[Exercise details]: Beneath this instruction is a listing. Transcribe from it only the stretch from the line with "functional: DFT-PBE" through the line with "47 meV per magnetic atom", both end lines included, exactly as written.

Data section start

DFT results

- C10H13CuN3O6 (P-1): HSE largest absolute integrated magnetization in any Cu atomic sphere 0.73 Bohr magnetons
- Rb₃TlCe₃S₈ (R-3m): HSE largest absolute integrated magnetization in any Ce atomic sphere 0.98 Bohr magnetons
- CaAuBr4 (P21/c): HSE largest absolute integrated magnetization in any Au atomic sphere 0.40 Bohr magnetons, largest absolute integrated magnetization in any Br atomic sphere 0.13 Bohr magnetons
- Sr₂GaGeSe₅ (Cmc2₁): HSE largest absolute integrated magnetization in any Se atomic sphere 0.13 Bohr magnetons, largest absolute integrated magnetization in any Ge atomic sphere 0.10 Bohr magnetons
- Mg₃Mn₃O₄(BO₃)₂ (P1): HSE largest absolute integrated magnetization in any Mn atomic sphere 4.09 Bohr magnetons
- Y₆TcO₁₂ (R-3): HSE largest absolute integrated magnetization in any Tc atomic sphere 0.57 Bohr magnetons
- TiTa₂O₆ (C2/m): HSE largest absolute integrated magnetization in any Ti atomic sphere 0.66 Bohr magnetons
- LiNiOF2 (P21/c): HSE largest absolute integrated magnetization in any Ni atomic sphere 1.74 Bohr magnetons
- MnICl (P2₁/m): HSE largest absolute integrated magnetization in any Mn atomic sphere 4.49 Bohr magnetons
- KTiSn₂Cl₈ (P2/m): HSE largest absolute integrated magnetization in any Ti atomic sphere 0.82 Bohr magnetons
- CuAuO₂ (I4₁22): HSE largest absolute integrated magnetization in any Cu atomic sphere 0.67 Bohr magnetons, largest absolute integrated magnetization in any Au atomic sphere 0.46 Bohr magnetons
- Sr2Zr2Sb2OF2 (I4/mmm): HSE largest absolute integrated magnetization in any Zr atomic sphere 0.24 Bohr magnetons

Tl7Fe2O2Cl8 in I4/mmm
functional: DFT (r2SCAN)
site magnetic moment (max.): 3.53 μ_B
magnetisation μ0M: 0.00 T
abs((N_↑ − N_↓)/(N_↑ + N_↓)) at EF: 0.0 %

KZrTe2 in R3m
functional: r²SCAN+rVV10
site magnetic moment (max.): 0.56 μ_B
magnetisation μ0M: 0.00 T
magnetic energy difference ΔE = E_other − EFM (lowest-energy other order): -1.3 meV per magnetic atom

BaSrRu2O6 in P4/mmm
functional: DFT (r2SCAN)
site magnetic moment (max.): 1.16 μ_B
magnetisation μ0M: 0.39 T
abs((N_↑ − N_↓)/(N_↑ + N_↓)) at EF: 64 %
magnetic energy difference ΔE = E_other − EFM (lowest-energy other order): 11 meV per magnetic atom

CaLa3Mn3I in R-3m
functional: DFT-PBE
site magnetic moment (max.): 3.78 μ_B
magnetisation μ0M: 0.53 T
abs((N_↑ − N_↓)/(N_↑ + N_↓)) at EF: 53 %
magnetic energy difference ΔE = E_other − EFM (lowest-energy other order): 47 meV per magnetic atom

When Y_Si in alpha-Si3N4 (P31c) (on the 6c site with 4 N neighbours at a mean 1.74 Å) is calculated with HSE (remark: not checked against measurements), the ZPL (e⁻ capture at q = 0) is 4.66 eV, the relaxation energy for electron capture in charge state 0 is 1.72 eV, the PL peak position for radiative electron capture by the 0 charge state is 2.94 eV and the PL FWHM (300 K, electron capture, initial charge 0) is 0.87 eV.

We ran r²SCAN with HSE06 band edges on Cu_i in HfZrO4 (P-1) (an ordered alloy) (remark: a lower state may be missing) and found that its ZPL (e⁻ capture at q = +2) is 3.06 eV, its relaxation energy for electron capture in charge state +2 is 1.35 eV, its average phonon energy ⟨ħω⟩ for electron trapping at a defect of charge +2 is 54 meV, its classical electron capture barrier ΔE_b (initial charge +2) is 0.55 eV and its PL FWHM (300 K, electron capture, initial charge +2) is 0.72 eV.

Data section end

[Finished task]:
functional: DFT-PBE
site magnetic moment (max.): 3.78 μ_B
magnetisation μ0M: 0.53 T
abs((N_↑ − N_↓)/(N_↑ + N_↓)) at EF: 53 %
magnetic energy difference ΔE = E_other − EFM (lowest-energy other order): 47 meV per magnetic atom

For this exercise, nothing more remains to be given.